* **What you are asked to do**
Restate word for word the lines in the listing below, starting at the line containing "Calculations on the gas-phase dissociative" and ending at the line containing "Calculations on upward", both included; leave out the rest.

START Records for the task

First-principles data

r²SCAN+rVV10 predicts that RhMgSrBa [#160] has an elastic constant (C11) of 39.0 GPa, an elastic constant (C12) of 30.5 GPa, an elastic constant (C13) of 9.3 GPa, an elastic constant (C33) of 21.6 GPa, an elastic constant (C44) of 4.1 GPa and an elastic constant (C14) of 1.4 GPa.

First-principles data

With optB88-vdW//rev-vdW-DF2, we obtain for the reaction O2* → 2 O* on Ni-terminated δ-Ni2Si(100) (axes b < a < c) (remark: the same calculation in rev-vdW-DF2 missed its lab check; it probably has a faster way to split) an E_a from the adsorbed reactant of 0.09 eV and an apparent activation energy relative to the gas-phase reactant of -1.76 eV.
With r2SCAN+rVV10, we obtain for one CO2 molecule in a-SiOCN containing 11 at.% H (Si₄₀O₄₀N₁₈C₁₀H₁₄ cell) (at one cell's bottleneck, in a ring of 8 Si, 1 C, 2 N and 5 O atoms, centred 2.17 Å from the nearest atom of the undisturbed glass, closest contact C to H 2.35 Å, at the transition state) (remark: the glass is a bond-switching model; for the intact gas, which may also react with the glass) an atoms-in-molecules (AIM) net molecular charge of -0.04 e, a length of the molecule's longest bond of 1.170 angstrom, a max. glass-atom displacement of 0.20 angstrom and an E_strain (glass) of 0.09 eV.
Calculations on pseudomorphic titanium on molybdenum (110) with GGA-PBEsol (remark: the same calculation in r2SCAN+rVV10 missed its lab check on wetting) yield a layer 1 addition energy per atom, relative to the equilibrium bulk metal (negative: wets) of -0.55 eV, an energy change per atom on transferring metal from its unstrained bulk to monolayer 2 of 0.08 eV, an energy per unit area to cover the bare substrate with one monolayer taken from the bulk metal of -1.27 J m-2, a first-layer binding energy per atom with respect to isolated gas-phase atoms (positive if bound) of 6.37 eV and a subsurface burial energy of the first monolayer, per atom (negative if burial is favored) of 0.19 eV.
With DFT-LDA, we obtain for wurtzite Al₀.₆₇Sc₀.₃₃N with Mg on 12.5% of the cation sites and compensating vacancies on 4.17% of the N sites (fully relaxed, single Al₂₆Sc₁₆Mg₆N₄₆ SQS) (remark: the same calculation in r2SCAN+rVV10 missed its lab check) a kt2 (electromechanical coupling) of 37.1 %.
Calculations on an O atom (bonded to 1 In and 3 Zn; 2.85 Å from the defect) at interstitial H (charge +1; as a hydroxyl; nearest metals Ga at 2.4 Å, Zn at 2.4 Å, Zn at 2.6 Å, Zn at 2.9 Å and Zn at 3.2 Å) in a-InGaZnO₄ model prepared by cooling at 270 K/ps with r²SCAN (remark: not checked against measurements; a learned potential made the glass; without the cell's charged background, about 0.2 eV higher per unit of positive charge; with the core hole its sign may differ) yield an initial-state O 1s core-level binding energy shift relative to the O average in the defect-free film of 0.49 eV and an O 1s binding energy shift in the initial-state approximation, relative to the same atom without the defect of 0.09 eV.
With scalar-relativistic ωB97M-V, we obtain for an isolated pair of neutral Sr and Ru atoms (lowest electronic state found, classical scattering by the repulsive part of the potential, by centre-of-mass energy) (remark: not checked against measurements) a σ_m at 100 eV of 4.54 Å², a σ_m at 300 eV of 3.00 Å², a σ_m at 1000 eV of 1.70 Å² and a σ_m at 3000 eV of 0.888 Å².
Calculations on Mg on Al's site in wurtzite AlN in P63mc (charge -1, atom: Al with 4 N at 1.84 to 1.91 Å, 3.1 Å from the defect) with r2SCAN ΔSCF (remark: such values missed their lab check, which had only other elements) yield an Al 2p XPS chemical shift relative to the defect-free host of -0.64 eV, an initial-state component of the aluminum 2p XPS chemical shift, referenced to the defect-free host of -0.63 eV and a ΔE_B(Al 2p) due to final-state effects (vs. the pristine host) of -0.01 eV.
With r2SCAN-D4//PBE0-D3(BJ), we obtain for the gas-phase reaction GeH3(OEt) → GeH2 + EtOH (remark: not checked against measurements) a ΔH_298K for the reaction of 187.8 kJ mol⁻¹.
Calculations on an isolated Cu adatom at an Ni-alloyed A-type step edge on Cu(111) (Ni in alternate edge sites) with GGA-PBEsol (remark: the added element's arrangement is assumed) yield an energy at the lower step edge relative to the terrace of -0.766 eV.
Calculations on Cl⁻ formation from gas-phase ZrCl₄(NH₃)⁻ by neutral loss of ZrCl₃(NH₃) with ωB97M-V//ωB97X-D3(BJ) (remark: not checked against measurements) yield a dissociation energy D_0 of 2.51 eV.
Calculations on the gas-phase dissociative electron attachment e⁻ + MoCl4(NEt2) → MoCl3(NEt2) + Cl⁻ with B2GP-PLYP-D3(BJ)//ωB97X-D3(BJ) (remark: not checked against measurements) yield a thermochemical onset at 0 K of -1.01 eV.
With transition-state theory on r2SCAN+rVV10, we obtain for tricarbonyl(trimethylenemethane)ruthenium adsorbed on a full inhibitor layer of acetylacetone (enol) (bound by Hacac → C5H7O2* + ½ H2; 2.7 per nm²) on clean Co(0001) surface (10 Pa gas pressure, 1.47 nm² cell) (remark: not checked against measurements; with estimated vibrations) a log10(θ) at adsorption-desorption equilibrium for the intact molecule, 250 °C, reactions ignored of -9.3.
Calculations on upward diffusion of subsurface fluorine at the Al/Ni-terminated (110) facet of NiAl (1.4 × 10¹⁴ F atoms/cm², migration from the most favorable site 2.15–4.3 Å deep to the most favorable one no deeper than 2.15 Å) with rev-vdW-DF2 (remark: not checked against measurements) yield an overall ΔE‡ (no ZPE correction) of 0.22 eV, a zero-point energy correction to the barrier of -0.01 eV and an attempt frequency at 300 °C of 5.2e+12 s⁻¹.
Calculations on interstitial Si in zinc-blende AlP in F-43m (charge +2, no free-carrier scattering, 1e20 defects/cm³) with PBEsol (partly with r2SCAN force constants) + T-matrix and Boltzmann transport (remark: the same calculation in r2SCAN missed its lab check on dopants that give free carriers; the defect's scattering is probably a little low) yield a mean phonon-defect scattering rate τ⁻¹ at 1 THz from the force-constant perturbation V_K alone of 0.39 ns⁻¹, a mean phonon-defect scattering rate τ⁻¹ at 1.5 THz from the force-constant perturbation V_K alone of 4.0 ns⁻¹, a mean phonon-defect scattering rate τ⁻¹ at 2 THz from the force-constant perturbation V_K alone of 87 ns⁻¹, a mean phonon-defect scattering rate τ⁻¹ at 3 THz from the force-constant perturbation V_K alone of 98 ns⁻¹, a mean phonon-defect scattering rate τ⁻¹ at 4 THz from the force-constant perturbation V_K alone of 110 ns⁻¹ and a mean phonon-defect scattering rate τ⁻¹ at 6 THz from the force-constant perturbation V_K alone of 98 ns⁻¹.
With r2SCAN+rVV10, we obtain for charge-compensated Ta-doped polar orthorhombic HfO₂ (Pca2_1) with Ta on 12.5% and vacancies on 3.12% of the cation sites (zero pressure, single Hf₂₇Ta₄O₆₄ SQS realization, uniform (no nucleation or domain walls) switching through the tetragonal phase) (remark: not checked against measurements; the tetragonal structure is distorted) a polarisation switching barrier of 74.9 meV per formula unit, a relative energy of the reversed state (initial state = 0, dopants not redistributed) of 3.6 meV per formula unit and a P_s = ΔP/2 along the c axis of 56.1 μC/cm2.
With r2SCAN+rVV10, we obtain for the reaction PH3 → PH2* + H* (opening one of the surface's Si-Si bonds) on (110)-oriented silicon terminated with one hydrogen per topmost surface atom (in-plane cell area 1.25 nm²) (remark: this method missed its lab check on barriers) a transition-state energy relative to the adsorbed state of 1.89 eV and a ΔE_TS (vs. separated reactants) of 1.74 eV.
With HSE, we obtain for N-doped amorphous In-Ga-O (one N_O, In:Ga = 2:1) (O site originally coordinated by two Ga at 1.87 and 1.89 Å and two In at 2.41 and 2.47 Å) (remark: a learned potential made the glass; not checked against measurements, and a related check on crystals missed; a single hole may be bound too weakly; one site in one model; a lower form of another sort isn't counted) an effective two-electron correlation energy (U_eff) of -0.48 eV.
With r2SCAN+rVV10, we obtain for an unsupported (100) thin film of brookite-phase TiO₂ with 6 cation layers (hkl in the 9.2 × 5.4 × 5.1 Å cell setting, 1 HCl/28 Å² adsorbed on each face) (remark: the same calculation in HSE06 missed its lab check; sensitive to the arrangement of H; the k-mesh can miss a band edge) an ionization energy from the bulk VBM averaged over both surfaces of 8.48 eV.
With r²SCAN, we obtain for an O atom (bonded to 2 In and 2 Ga; 3.33 Å from the defect) at interstitial H (charge +1; as a hydroxyl; nearest metals Ga at 2.4 Å, Ga at 2.4 Å, In at 2.9 Å, In at 3.1 Å and Ga at 3.1 Å) in amorphous In-Ga-Zn oxide (In:Ga:Zn = 2:2:1) (remark: not checked against measurements; a learned potential made the glass; without the cell's charged background, about 0.2 eV higher per unit of positive charge; with the core hole its sign may differ) an initial-state O 1s core-level binding energy shift relative to the O average in the defect-free film of 0.58 eV and an O 1s binding energy shift in the initial-state approximation, relative to the same atom without the defect of 0.17 eV.
Calculations on (Sr, Ge)-codoped w-GaN with Sr on 16.7% and Ge on 16.7% of cation sites (zero stress, one Ga₃₂Sr₈Ge₈N₄₈ special quasirandom structure (SQS), single-domain) with DFT-LDA (remark: the same calculation in r2SCAN+rVV10 missed its lab check; linear only in small strains) yield a d31 of -1.9 pm/V and a d15 of -5.0 pm/V.
Calculations on the reaction [C2H3O2]* + Mo(cht)(CO)3 → [C2H3O2]Mo(cht)(CO)2* + CO (Mo(cht)(CO)3 = tricarbonyl(cycloheptatriene)molybdenum) at a full inhibitor layer of acetic acid (bound by AcOH → C2H3O2* + ½ H2; 7.4 per nm²) on clean W(110) surface (in-plane cell area 1.48 nm²) with optB88-vdW//r2SCAN+rVV10 (remark: not checked against measurements) yield a ΔE, separated reactants → adsorbed products of 0.75 eV and a reaction energy between isolated reactants and isolated products of 0.96 eV.
Calculations on a neutral Ge atom on Si's site in H-covered Si(001)-2×1, strained by +3.0% in its plane (2.51 nm² cell) with r2SCAN+rVV10 (remark: this method missed its lab check) yield a ΔE(9→top), negative when favorable of 0.11 eV, an energy of the atom in the second layer relative to the ninth layer of -0.02 eV, an E(layer 3, between dimer rows) − E(layer 9) of -0.04 eV, a segregation energy to the 3rd atomic layer from the 9th, under a dimer row (negative = energetically favored) of 0.04 eV, a fourth-layer segregation energy between the dimer rows, referenced to the ninth layer, negative if favourable of -0.04 eV and an energy of the atom in the fourth layer under a dimer row relative to the ninth layer of 0.04 eV.
Calculations on the gas-phase reaction WO2Br2 + SiH4 → WO2HBr + SiH3Br with transition-state theory on ωB97M-V//PBE0-D3(BJ) (remark: not checked against measurements) yield a log10 of the reaction frequency per molecule (s⁻¹) in 100 Pa of co-reactant at 200 °C of -9.2, a log10 of the reaction frequency per molecule (s⁻¹) in 100 Pa of co-reactant at 300 °C of -7.1 and a log10 of the reaction frequency per molecule (s⁻¹) in 100 Pa of co-reactant at 400 °C of -5.6.
With rev-vdW-DF2, we obtain for SiH₃SiHSiH₃/PtSi(011), Si-terminated, axes b < a < c a net Bader charge of the adsorbate of 0.15 e, a work function change upon adsorption at one adsorbate per 1.58 nm² of -0.16 eV and a largest harmonic frequency of the adsorbed species of 2155 cm-1.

Computed values

Al substituting for Mo at the (211) twin boundary in C11b MoSi₂ (solute coverage of one atom per 0.85 nm²) was studied in DFT (r2SCAN) (remark: not checked against measurements), where its impurity segregation energy at the most favourable site with respect to a substitutional lattice site in bulk MoSi₂ (negative = exothermic) equals -1.69 eV.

END Records for the task

* **Exercise result**
Calculations on the gas-phase dissociative electron attachment e⁻ + MoCl4(NEt2) → MoCl3(NEt2) + Cl⁻ with B2GP-PLYP-D3(BJ)//ωB97X-D3(BJ) (remark: not checked against measurements) yield a thermochemical onset at 0 K of -1.01 eV.
With transition-state theory on r2SCAN+rVV10, we obtain for tricarbonyl(trimethylenemethane)ruthenium adsorbed on a full inhibitor layer of acetylacetone (enol) (bound by Hacac → C5H7O2* + ½ H2; 2.7 per nm²) on clean Co(0001) surface (10 Pa gas pressure, 1.47 nm² cell) (remark: not checked against measurements; with estimated vibrations) a log10(θ) at adsorption-desorption equilibrium for the intact molecule, 250 °C, reactions ignored of -9.3.
Calculations on upward diffusion of subsurface fluorine at the Al/Ni-terminated (110) facet of NiAl (1.4 × 10¹⁴ F atoms/cm², migration from the most favorable site 2.15–4.3 Å deep to the most favorable one no deeper than 2.15 Å) with rev-vdW-DF2 (remark: not checked against measurements) yield an overall ΔE‡ (no ZPE correction) of 0.22 eV, a zero-point energy correction to the barrier of -0.01 eV and an attempt frequency at 300 °C of 5.2e+12 s⁻¹.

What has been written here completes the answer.